> **TASK GOAL**
For the data below, give again exactly the lines from the one containing "O -3.503 -2.981 7.929" through the one containing "Na -3.47 -2.982 20.015", both ends included, and no others.

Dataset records
Relaxed structures: Fm-3m Na2O(111) on P42/mnm SnO2(100)

5 cells of Na2O(111) on 4 of SnO2(100), with [1-21] along [001]; the film is strained by −1.6% and −4.2% in the plane and +2.3% along its normal. The learned potential PET-MAD placed the film on the substrate, for up to three pairs of terminations. DFT then relaxed up to 6 Å on each side of the interface, with the rest of the substrate held and the rest of the film rigid, and the same atoms of each slab alone.

The interface (60 Na, 94 O and 32 Sn atoms), relaxed in r2SCAN+rVV10:
186
Lattice="-6.4097 0 0 -3.2048 -9.5039 0 0 0 53.76" pbc="T T F"
O -6.411 -7.779 7.424
O -3.206 -7.779 7.424
O -6.411 -3.027 7.424
O -3.206 -3.027 7.424
Sn -8.013 -7.183 8.459
Sn -4.808 -7.183 8.459
Sn -4.808 -2.431 8.459
Sn -1.603 -2.431 8.459
O -6.41 -6.079 9.318
O -3.205 -6.079 9.318
O -6.41 -1.327 9.318
O -3.205 -1.327 9.318
O -8.013 -8.531 9.976
O -4.809 -8.531 9.976
O -4.809 -3.779 9.976
O -1.604 -3.779 9.976
Sn -6.411 -9.499 10.86
Sn -3.206 -9.499 10.86
Sn -6.411 -4.747 10.86
Sn -3.206 -4.747 10.86
O -8.013 -5.681 11.768
O -4.809 -5.681 11.768
O -4.809 -0.93 11.768
O -1.604 -0.93 11.768
O -6.41 -8.053 12.319
O -3.205 -8.053 12.319
O -6.41 -3.301 12.319
O -3.205 -3.301 12.319
Sn -8.012 -7.128 13.232
Sn -4.807 -7.128 13.232
Sn -4.807 -2.376 13.232
Sn -1.602 -2.376 13.232
O -6.41 -6.204 14.156
O -3.205 -6.204 14.156
O -6.41 -1.452 14.156
O -3.205 -1.452 14.156
O -8.012 -8.58 14.685
O -4.807 -8.58 14.685
O -4.807 -3.828 14.685
O -1.602 -3.828 14.685
Sn -6.41 -4.752 15.608
Sn -3.205 -4.752 15.608
Sn -3.205 0 15.608
Sn 0 0 15.608
O -8.012 -5.676 16.532
O -4.807 -5.676 16.532
O -4.807 -0.923 16.532
O -1.602 -0.923 16.532
O -6.41 -8.052 17.061
O -3.205 -8.052 17.061
O -6.41 -3.3 17.061
O -3.205 -3.3 17.061
Sn -8.012 -7.128 17.984
Sn -4.807 -7.128 17.984
Sn -4.807 -2.376 17.984
Sn -1.602 -2.376 17.984
O -6.41 -6.204 18.908
O -3.205 -6.204 18.908
O -6.41 -1.452 18.908
O -3.205 -1.452 18.908
O -8.012 -8.58 19.437
O -4.807 -8.58 19.437
O -4.807 -3.828 19.437
O -1.602 -3.828 19.437
Sn -6.41 -4.752 20.36
Sn -3.205 -4.752 20.36
Sn -3.205 0 20.36
Sn 0 0 20.36
O -8.012 -5.669 21.297
O -4.808 -5.671 21.296
O -4.807 -0.918 21.297
O -1.603 -0.919 21.292
O -6.412 -8.066 21.842
O -3.204 -8.067 21.842
O -6.408 -3.314 21.839
O -3.208 -3.315 21.84
Sn -8.013 -7.127 22.734
Sn -4.808 -7.126 22.732
Sn -4.807 -2.373 22.734
Sn -1.604 -2.377 22.724
O -6.413 -6.176 23.67
O -3.204 -6.174 23.663
O -6.417 -1.425 23.657
O -3.199 -1.422 23.662
O -4.807 -8.468 24.279
O -8.014 -8.442 24.313
O -4.811 -3.701 24.293
O -1.603 -3.701 24.293
Sn -6.414 -4.794 25.134
Sn -3.208 -4.791 25.123
Sn -6.412 -0.051 25.122
Sn -3.204 -0.045 25.132
O -4.809 -5.385 26.216
O -4.812 -0.683 26.184
O -8.022 -5.325 26.268
O -1.602 -0.558 26.283
Na -7.811 -6.649 28.275
Na -4.592 -8.772 28.359
Na -4.576 -4.923 28.432
Na -1.38 -2.939 28.354
Na -4.579 -1.097 28.391
O -6.698 -8.675 29.364
O -3.493 -6.798 29.4
O -6.696 -4.854 29.426
O -3.488 -2.99 29.388
O -6.695 -1.091 29.446
Na -8.839 -8.668 30.121
Na -5.665 -6.795 30.128
Na -2.433 -4.88 30.164
Na -5.643 -2.978 30.171
Na -2.448 -1.083 30.166
Na -6.692 -8.677 31.772
Na -3.488 -6.789 31.771
Na -6.682 -4.882 31.786
Na -3.481 -2.984 31.782
Na -6.682 -1.07 31.787
O -8.828 -8.679 32.629
O -5.628 -6.784 32.623
O -2.422 -4.881 32.625
O -5.621 -2.98 32.635
O -2.425 -1.077 32.623
Na -4.568 -8.681 33.436
Na -7.774 -6.781 33.437
Na -4.564 -4.885 33.438
Na -1.36 -2.978 33.435
Na -4.564 -1.077 33.439
Na -8.812 -8.682 35.038
Na -5.607 -6.781 35.038
Na -2.402 -4.88 35.038
Na -5.607 -2.98 35.038
Na -2.402 -1.079 35.038
O -4.547 -8.681 35.86
O -7.752 -6.781 35.86
O -4.547 -4.88 35.86
O -1.342 -2.979 35.86
O -4.547 -1.078 35.86
Na -6.692 -8.681 36.677
Na -3.487 -6.78 36.677
Na -6.692 -4.879 36.677
Na -3.487 -2.979 36.677
Na -6.692 -1.078 36.677
Na -4.539 -8.682 38.264
Na -7.744 -6.781 38.264
Na -4.539 -4.88 38.264
Na -1.334 -2.98 38.264
Na -4.539 -1.079 38.264
O -6.683 -8.681 39.086
O -3.478 -6.781 39.086
O -6.683 -4.88 39.086
O -3.479 -2.979 39.086
O -6.683 -1.078 39.086
Na -8.829 -8.681 39.903
Na -5.624 -6.78 39.903
Na -2.419 -4.879 39.903
Na -5.624 -2.979 39.903
Na -2.419 -1.078 39.903
Na -6.675 -8.682 41.49
Na -3.47 -6.781 41.49
Na -6.675 -4.88 41.49
Na -3.47 -2.98 41.49
Na -6.675 -1.079 41.49
O -8.813 -8.683 42.303
O -5.609 -6.782 42.303
O -2.404 -4.881 42.303
O -5.609 -2.98 42.303
O -2.404 -1.079 42.303
Na -4.551 -8.683 43.114
Na -7.756 -6.783 43.114
Na -4.551 -4.882 43.114
Na -1.346 -2.981 43.114
Na -4.551 -1.08 43.114
Na -8.792 -8.682 44.695
Na -5.587 -6.781 44.695
Na -2.382 -4.881 44.695
Na -5.587 -2.98 44.695
Na -2.382 -1.079 44.695
O -4.528 -8.681 45.524
O -7.733 -6.781 45.524
O -4.528 -4.88 45.524
O -1.323 -2.979 45.524
O -4.528 -1.078 45.524
Na -6.666 -8.685 46.381
Na -3.462 -6.784 46.381
Na -6.666 -4.883 46.381
Na -3.462 -2.982 46.381
Na -6.666 -1.082 46.381

The strained slab of Fm-3m Na2O(111) alone (60 Na and 30 O atoms), relaxed in r2SCAN+rVV10:
90
Lattice="-6.4097 0 0 -3.2048 -9.5039 0 0 0 32" pbc="T T F"
Na -4.57 -8.683 7.076
Na -7.775 -6.782 7.076
Na -4.571 -4.881 7.077
Na -1.365 -2.981 7.077
Na -4.571 -1.081 7.076
O -6.708 -8.684 7.928
O -3.503 -6.783 7.929
O -6.708 -4.882 7.929
O -3.503 -2.981 7.929
O -6.708 -1.08 7.928
Na -8.852 -8.683 8.744
Na -5.648 -6.783 8.745
Na -2.443 -4.882 8.745
Na -5.647 -2.981 8.746
Na -2.443 -1.08 8.744
Na -6.689 -8.684 10.335
Na -3.484 -6.783 10.335
Na -6.688 -4.883 10.334
Na -3.483 -2.981 10.335
Na -6.689 -1.08 10.334
O -8.832 -8.684 11.159
O -5.627 -6.783 11.159
O -2.422 -4.882 11.159
O -5.627 -2.982 11.158
O -2.422 -1.081 11.159
Na -4.566 -8.684 11.98
Na -7.771 -6.783 11.98
Na -4.566 -4.882 11.98
Na -1.36 -2.982 11.98
Na -4.566 -1.081 11.98
Na -8.811 -8.684 13.563
Na -5.606 -6.783 13.563
Na -2.401 -4.882 13.563
Na -5.606 -2.982 13.563
Na -2.401 -1.081 13.563
O -4.546 -8.683 14.385
O -7.751 -6.783 14.385
O -4.546 -4.882 14.385
O -1.341 -2.981 14.385
O -4.546 -1.08 14.385
Na -6.691 -8.683 15.202
Na -3.486 -6.782 15.202
Na -6.691 -4.881 15.202
Na -3.486 -2.981 15.202
Na -6.691 -1.08 15.202
Na -4.538 -8.684 16.789
Na -7.743 -6.783 16.789
Na -4.538 -4.882 16.789
Na -1.333 -2.982 16.789
Na -4.538 -1.081 16.789
O -6.682 -8.683 17.611
O -3.478 -6.783 17.611
O -6.682 -4.882 17.611
O -3.478 -2.981 17.611
O -6.682 -1.08 17.611
Na -8.828 -8.683 18.428
Na -5.623 -6.782 18.428
Na -2.418 -4.881 18.428
Na -5.623 -2.981 18.428
Na -2.418 -1.08 18.428
Na -6.674 -8.684 20.015
Na -3.47 -6.783 20.015
Na -6.674 -4.882 20.015
Na -3.47 -2.982 20.015
Na -6.674 -1.081 20.015
O -8.812 -8.685 20.827
O -5.608 -6.784 20.827
O -2.403 -4.883 20.827
O -5.608 -2.982 20.827
O -2.403 -1.081 20.827
Na -4.55 -8.685 21.639
Na -7.755 -6.785 21.639
Na -4.55 -4.884 21.639
Na -1.345 -2.983 21.639
Na -4.55 -1.082 21.639
Na -8.791 -8.684 23.22
Na -5.586 -6.783 23.22
Na -2.381 -4.883 23.22
Na -5.586 -2.982 23.22
Na -2.381 -1.081 23.22
O -4.527 -8.684 24.049
O -7.732 -6.783 24.049
O -4.527 -4.882 24.049
O -1.322 -2.981 24.049
O -4.527 -1.08 24.049
Na -6.665 -8.687 24.906
Na -3.461 -6.786 24.906
Na -6.665 -4.885 24.906
Na -3.461 -2.984 24.906
Na -6.665 -1.084 24.906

> **WRITTEN SOLUTION**
O -3.503 -2.981 7.929
O -6.708 -1.08 7.928
Na -8.852 -8.683 8.744
Na -5.648 -6.783 8.745
Na -2.443 -4.882 8.745
Na -5.647 -2.981 8.746
Na -2.443 -1.08 8.744
Na -6.689 -8.684 10.335
Na -3.484 -6.783 10.335
Na -6.688 -4.883 10.334
Na -3.483 -2.981 10.335
Na -6.689 -1.08 10.334
O -8.832 -8.684 11.159
O -5.627 -6.783 11.159
O -2.422 -4.882 11.159
O -5.627 -2.982 11.158
O -2.422 -1.081 11.159
Na -4.566 -8.684 11.98
Na -7.771 -6.783 11.98
Na -4.566 -4.882 11.98
Na -1.36 -2.982 11.98
Na -4.566 -1.081 11.98
Na -8.811 -8.684 13.563
Na -5.606 -6.783 13.563
Na -2.401 -4.882 13.563
Na -5.606 -2.982 13.563
Na -2.401 -1.081 13.563
O -4.546 -8.683 14.385
O -7.751 -6.783 14.385
O -4.546 -4.882 14.385
O -1.341 -2.981 14.385
O -4.546 -1.08 14.385
Na -6.691 -8.683 15.202
Na -3.486 -6.782 15.202
Na -6.691 -4.881 15.202
Na -3.486 -2.981 15.202
Na -6.691 -1.08 15.202
Na -4.538 -8.684 16.789
Na -7.743 -6.783 16.789
Na -4.538 -4.882 16.789
Na -1.333 -2.982 16.789
Na -4.538 -1.081 16.789
O -6.682 -8.683 17.611
O -3.478 -6.783 17.611
O -6.682 -4.882 17.611
O -3.478 -2.981 17.611
O -6.682 -1.08 17.611
Na -8.828 -8.683 18.428
Na -5.623 -6.782 18.428
Na -2.418 -4.881 18.428
Na -5.623 -2.981 18.428
Na -2.418 -1.08 18.428
Na -6.674 -8.684 20.015
Na -3.47 -6.783 20.015
Na -6.674 -4.882 20.015
Na -3.47 -2.982 20.015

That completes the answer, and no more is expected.